### [Task to complete]
In the records below, find each line holding the word "mean" and copy it.
══ Supplied data
Computed values

1. Na2PtO2 (Immm), at 600 K: r2SCAN median free path ℓ of the phonons that carry heat 20 nm, median phonon group velocity (heat-carrying modes) 3.2 km/s, median phonon scattering time for heat-carrying modes 6.1 ps
2. ClO4PbRe (Pmn2_1): r2SCAN mean force-constant self-term for Pb 55 N/m, mean force-constant self-term for Re 1241 N/m, mean force-constant self-term for O 302 N/m, mean force-constant self-term for Cl 41 N/m
3. Ba2Ca2OSb2 (I4/mmm), conduction electrons: HSE06+SOC absolute Seebeck coefficient S(T = 300 K) at doping level N = 1e+18 cm⁻³ -323 μV K⁻¹, absolute Seebeck coefficient S(T = 300 K) at doping level N = 1e+19 cm⁻³ -145 μV K⁻¹, absolute Seebeck coefficient S(T = 300 K) at doping level N = 1e+20 cm⁻³ -43 μV K⁻¹
4. NaCaAlF6·H2O (P2_1/c): r2SCAN Na root mean square displacement (1D RMSD) at 298 K 0.125 Å, Ca root mean square displacement (1D RMSD) at 298 K 0.083 Å, Al root mean square displacement (1D RMSD) at 298 K 0.077 Å, O root mean square displacement (1D RMSD) at 298 K 0.104 Å, H root mean square displacement (1D RMSD) at 298 K 0.176 Å, F root mean square displacement (1D RMSD) at 298 K 0.107 Å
════
### [Problem solution]
2. ClO4PbRe (Pmn2_1): r2SCAN mean force-constant self-term for Pb 55 N/m, mean force-constant self-term for Re 1241 N/m, mean force-constant self-term for O 302 N/m, mean force-constant self-term for Cl 41 N/m
4. NaCaAlF6·H2O (P2_1/c): r2SCAN Na root mean square displacement (1D RMSD) at 298 K 0.125 Å, Ca root mean square displacement (1D RMSD) at 298 K 0.083 Å, Al root mean square displacement (1D RMSD) at 298 K 0.077 Å, O root mean square displacement (1D RMSD) at 298 K 0.104 Å, H root mean square displacement (1D RMSD) at 298 K 0.176 Å, F root mean square displacement (1D RMSD) at 298 K 0.107 Å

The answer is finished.